- [WORK REQUIRED]
The response should consist of the listing, repeated word for word.

- [DATA FOR REVIEW]
<<<<
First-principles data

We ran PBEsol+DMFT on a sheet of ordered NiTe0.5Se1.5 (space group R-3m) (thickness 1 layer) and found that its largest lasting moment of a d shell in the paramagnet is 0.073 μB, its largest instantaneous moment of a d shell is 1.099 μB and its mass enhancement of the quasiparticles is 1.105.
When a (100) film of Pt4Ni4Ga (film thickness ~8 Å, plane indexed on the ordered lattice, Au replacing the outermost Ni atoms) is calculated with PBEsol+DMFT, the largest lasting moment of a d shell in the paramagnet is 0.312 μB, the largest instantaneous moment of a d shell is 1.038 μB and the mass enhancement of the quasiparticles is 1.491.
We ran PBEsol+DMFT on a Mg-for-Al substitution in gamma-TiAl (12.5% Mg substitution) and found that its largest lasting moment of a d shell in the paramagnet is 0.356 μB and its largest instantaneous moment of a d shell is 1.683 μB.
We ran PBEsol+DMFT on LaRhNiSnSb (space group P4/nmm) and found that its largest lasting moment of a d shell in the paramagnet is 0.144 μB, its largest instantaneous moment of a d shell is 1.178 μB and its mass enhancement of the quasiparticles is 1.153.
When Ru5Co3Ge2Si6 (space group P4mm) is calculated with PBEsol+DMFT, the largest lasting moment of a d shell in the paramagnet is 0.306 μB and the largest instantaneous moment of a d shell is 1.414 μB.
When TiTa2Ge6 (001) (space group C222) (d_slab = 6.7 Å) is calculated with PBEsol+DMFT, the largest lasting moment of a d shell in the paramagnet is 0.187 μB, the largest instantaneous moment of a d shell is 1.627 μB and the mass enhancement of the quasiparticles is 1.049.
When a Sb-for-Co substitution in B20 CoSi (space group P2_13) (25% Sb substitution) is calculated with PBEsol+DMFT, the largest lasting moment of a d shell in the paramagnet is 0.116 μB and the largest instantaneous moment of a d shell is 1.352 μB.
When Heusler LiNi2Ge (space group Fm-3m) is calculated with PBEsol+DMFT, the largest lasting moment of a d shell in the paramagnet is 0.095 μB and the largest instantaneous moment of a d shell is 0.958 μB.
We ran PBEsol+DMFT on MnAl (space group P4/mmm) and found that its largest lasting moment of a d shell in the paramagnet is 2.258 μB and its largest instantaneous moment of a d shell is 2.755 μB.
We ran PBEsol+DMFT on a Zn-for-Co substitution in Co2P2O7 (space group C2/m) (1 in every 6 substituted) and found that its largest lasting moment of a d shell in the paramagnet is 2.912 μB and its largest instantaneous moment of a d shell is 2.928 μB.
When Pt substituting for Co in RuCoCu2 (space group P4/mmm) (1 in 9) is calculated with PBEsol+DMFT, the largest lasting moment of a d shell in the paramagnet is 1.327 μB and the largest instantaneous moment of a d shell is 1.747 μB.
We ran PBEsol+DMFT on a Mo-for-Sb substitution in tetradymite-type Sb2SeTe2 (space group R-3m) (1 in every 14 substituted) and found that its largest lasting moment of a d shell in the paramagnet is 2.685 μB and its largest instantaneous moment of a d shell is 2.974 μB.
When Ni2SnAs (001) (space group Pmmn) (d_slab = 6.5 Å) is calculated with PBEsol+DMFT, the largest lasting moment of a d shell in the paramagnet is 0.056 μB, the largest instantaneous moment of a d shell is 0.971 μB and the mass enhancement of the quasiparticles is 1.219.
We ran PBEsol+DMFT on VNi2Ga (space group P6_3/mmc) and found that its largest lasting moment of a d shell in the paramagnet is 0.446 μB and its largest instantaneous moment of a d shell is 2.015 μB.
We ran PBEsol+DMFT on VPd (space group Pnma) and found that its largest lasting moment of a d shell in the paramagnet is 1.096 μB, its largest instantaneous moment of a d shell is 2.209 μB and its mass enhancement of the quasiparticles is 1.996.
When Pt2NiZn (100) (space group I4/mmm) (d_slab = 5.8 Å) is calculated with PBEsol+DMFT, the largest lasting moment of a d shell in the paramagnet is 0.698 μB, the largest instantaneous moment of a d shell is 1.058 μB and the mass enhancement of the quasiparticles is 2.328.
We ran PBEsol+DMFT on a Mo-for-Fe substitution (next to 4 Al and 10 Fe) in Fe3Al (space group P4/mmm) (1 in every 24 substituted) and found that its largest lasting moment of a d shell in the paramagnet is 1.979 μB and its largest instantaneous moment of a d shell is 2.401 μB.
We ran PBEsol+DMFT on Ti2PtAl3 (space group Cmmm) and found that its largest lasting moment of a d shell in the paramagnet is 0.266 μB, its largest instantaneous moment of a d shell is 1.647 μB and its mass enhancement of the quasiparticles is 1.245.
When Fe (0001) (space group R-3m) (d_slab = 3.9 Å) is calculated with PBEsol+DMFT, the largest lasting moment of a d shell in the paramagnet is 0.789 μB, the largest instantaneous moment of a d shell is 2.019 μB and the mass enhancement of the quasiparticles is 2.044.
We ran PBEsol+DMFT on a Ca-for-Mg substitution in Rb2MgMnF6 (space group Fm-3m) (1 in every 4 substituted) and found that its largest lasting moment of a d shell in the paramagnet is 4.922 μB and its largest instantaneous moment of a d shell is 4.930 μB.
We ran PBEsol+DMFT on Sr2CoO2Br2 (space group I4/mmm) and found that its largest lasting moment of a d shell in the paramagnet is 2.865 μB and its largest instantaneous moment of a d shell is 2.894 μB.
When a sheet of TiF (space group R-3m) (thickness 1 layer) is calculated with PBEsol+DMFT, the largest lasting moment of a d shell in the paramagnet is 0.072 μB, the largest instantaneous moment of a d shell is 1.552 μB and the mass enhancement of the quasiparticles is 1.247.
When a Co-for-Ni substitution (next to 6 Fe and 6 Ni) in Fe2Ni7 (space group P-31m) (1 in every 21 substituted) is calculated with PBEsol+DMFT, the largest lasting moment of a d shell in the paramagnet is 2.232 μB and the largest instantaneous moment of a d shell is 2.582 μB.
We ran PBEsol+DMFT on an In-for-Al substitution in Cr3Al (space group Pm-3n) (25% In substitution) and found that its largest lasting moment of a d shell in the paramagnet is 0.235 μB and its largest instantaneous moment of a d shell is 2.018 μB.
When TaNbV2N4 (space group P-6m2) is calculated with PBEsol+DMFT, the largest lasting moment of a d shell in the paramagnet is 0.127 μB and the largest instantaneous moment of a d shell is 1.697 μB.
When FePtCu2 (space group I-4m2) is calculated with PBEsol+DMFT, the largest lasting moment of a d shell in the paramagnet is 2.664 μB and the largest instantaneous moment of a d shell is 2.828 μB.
>>>>
- [RESPONSE BELOW]
First-principles data

We ran PBEsol+DMFT on a sheet of ordered NiTe0.5Se1.5 (space group R-3m) (thickness 1 layer) and found that its largest lasting moment of a d shell in the paramagnet is 0.073 μB, its largest instantaneous moment of a d shell is 1.099 μB and its mass enhancement of the quasiparticles is 1.105.
When a (100) film of Pt4Ni4Ga (film thickness ~8 Å, plane indexed on the ordered lattice, Au replacing the outermost Ni atoms) is calculated with PBEsol+DMFT, the largest lasting moment of a d shell in the paramagnet is 0.312 μB, the largest instantaneous moment of a d shell is 1.038 μB and the mass enhancement of the quasiparticles is 1.491.
We ran PBEsol+DMFT on a Mg-for-Al substitution in gamma-TiAl (12.5% Mg substitution) and found that its largest lasting moment of a d shell in the paramagnet is 0.356 μB and its largest instantaneous moment of a d shell is 1.683 μB.
We ran PBEsol+DMFT on LaRhNiSnSb (space group P4/nmm) and found that its largest lasting moment of a d shell in the paramagnet is 0.144 μB, its largest instantaneous moment of a d shell is 1.178 μB and its mass enhancement of the quasiparticles is 1.153.
When Ru5Co3Ge2Si6 (space group P4mm) is calculated with PBEsol+DMFT, the largest lasting moment of a d shell in the paramagnet is 0.306 μB and the largest instantaneous moment of a d shell is 1.414 μB.
When TiTa2Ge6 (001) (space group C222) (d_slab = 6.7 Å) is calculated with PBEsol+DMFT, the largest lasting moment of a d shell in the paramagnet is 0.187 μB, the largest instantaneous moment of a d shell is 1.627 μB and the mass enhancement of the quasiparticles is 1.049.
When a Sb-for-Co substitution in B20 CoSi (space group P2_13) (25% Sb substitution) is calculated with PBEsol+DMFT, the largest lasting moment of a d shell in the paramagnet is 0.116 μB and the largest instantaneous moment of a d shell is 1.352 μB.
When Heusler LiNi2Ge (space group Fm-3m) is calculated with PBEsol+DMFT, the largest lasting moment of a d shell in the paramagnet is 0.095 μB and the largest instantaneous moment of a d shell is 0.958 μB.
We ran PBEsol+DMFT on MnAl (space group P4/mmm) and found that its largest lasting moment of a d shell in the paramagnet is 2.258 μB and its largest instantaneous moment of a d shell is 2.755 μB.
We ran PBEsol+DMFT on a Zn-for-Co substitution in Co2P2O7 (space group C2/m) (1 in every 6 substituted) and found that its largest lasting moment of a d shell in the paramagnet is 2.912 μB and its largest instantaneous moment of a d shell is 2.928 μB.
When Pt substituting for Co in RuCoCu2 (space group P4/mmm) (1 in 9) is calculated with PBEsol+DMFT, the largest lasting moment of a d shell in the paramagnet is 1.327 μB and the largest instantaneous moment of a d shell is 1.747 μB.
We ran PBEsol+DMFT on a Mo-for-Sb substitution in tetradymite-type Sb2SeTe2 (space group R-3m) (1 in every 14 substituted) and found that its largest lasting moment of a d shell in the paramagnet is 2.685 μB and its largest instantaneous moment of a d shell is 2.974 μB.
When Ni2SnAs (001) (space group Pmmn) (d_slab = 6.5 Å) is calculated with PBEsol+DMFT, the largest lasting moment of a d shell in the paramagnet is 0.056 μB, the largest instantaneous moment of a d shell is 0.971 μB and the mass enhancement of the quasiparticles is 1.219.
We ran PBEsol+DMFT on VNi2Ga (space group P6_3/mmc) and found that its largest lasting moment of a d shell in the paramagnet is 0.446 μB and its largest instantaneous moment of a d shell is 2.015 μB.
We ran PBEsol+DMFT on VPd (space group Pnma) and found that its largest lasting moment of a d shell in the paramagnet is 1.096 μB, its largest instantaneous moment of a d shell is 2.209 μB and its mass enhancement of the quasiparticles is 1.996.
When Pt2NiZn (100) (space group I4/mmm) (d_slab = 5.8 Å) is calculated with PBEsol+DMFT, the largest lasting moment of a d shell in the paramagnet is 0.698 μB, the largest instantaneous moment of a d shell is 1.058 μB and the mass enhancement of the quasiparticles is 2.328.
We ran PBEsol+DMFT on a Mo-for-Fe substitution (next to 4 Al and 10 Fe) in Fe3Al (space group P4/mmm) (1 in every 24 substituted) and found that its largest lasting moment of a d shell in the paramagnet is 1.979 μB and its largest instantaneous moment of a d shell is 2.401 μB.
We ran PBEsol+DMFT on Ti2PtAl3 (space group Cmmm) and found that its largest lasting moment of a d shell in the paramagnet is 0.266 μB, its largest instantaneous moment of a d shell is 1.647 μB and its mass enhancement of the quasiparticles is 1.245.
When Fe (0001) (space group R-3m) (d_slab = 3.9 Å) is calculated with PBEsol+DMFT, the largest lasting moment of a d shell in the paramagnet is 0.789 μB, the largest instantaneous moment of a d shell is 2.019 μB and the mass enhancement of the quasiparticles is 2.044.
We ran PBEsol+DMFT on a Ca-for-Mg substitution in Rb2MgMnF6 (space group Fm-3m) (1 in every 4 substituted) and found that its largest lasting moment of a d shell in the paramagnet is 4.922 μB and its largest instantaneous moment of a d shell is 4.930 μB.
We ran PBEsol+DMFT on Sr2CoO2Br2 (space group I4/mmm) and found that its largest lasting moment of a d shell in the paramagnet is 2.865 μB and its largest instantaneous moment of a d shell is 2.894 μB.
When a sheet of TiF (space group R-3m) (thickness 1 layer) is calculated with PBEsol+DMFT, the largest lasting moment of a d shell in the paramagnet is 0.072 μB, the largest instantaneous moment of a d shell is 1.552 μB and the mass enhancement of the quasiparticles is 1.247.
When a Co-for-Ni substitution (next to 6 Fe and 6 Ni) in Fe2Ni7 (space group P-31m) (1 in every 21 substituted) is calculated with PBEsol+DMFT, the largest lasting moment of a d shell in the paramagnet is 2.232 μB and the largest instantaneous moment of a d shell is 2.582 μB.
We ran PBEsol+DMFT on an In-for-Al substitution in Cr3Al (space group Pm-3n) (25% In substitution) and found that its largest lasting moment of a d shell in the paramagnet is 0.235 μB and its largest instantaneous moment of a d shell is 2.018 μB.
When TaNbV2N4 (space group P-6m2) is calculated with PBEsol+DMFT, the largest lasting moment of a d shell in the paramagnet is 0.127 μB and the largest instantaneous moment of a d shell is 1.697 μB.
When FePtCu2 (space group I-4m2) is calculated with PBEsol+DMFT, the largest lasting moment of a d shell in the paramagnet is 2.664 μB and the largest instantaneous moment of a d shell is 2.828 μB.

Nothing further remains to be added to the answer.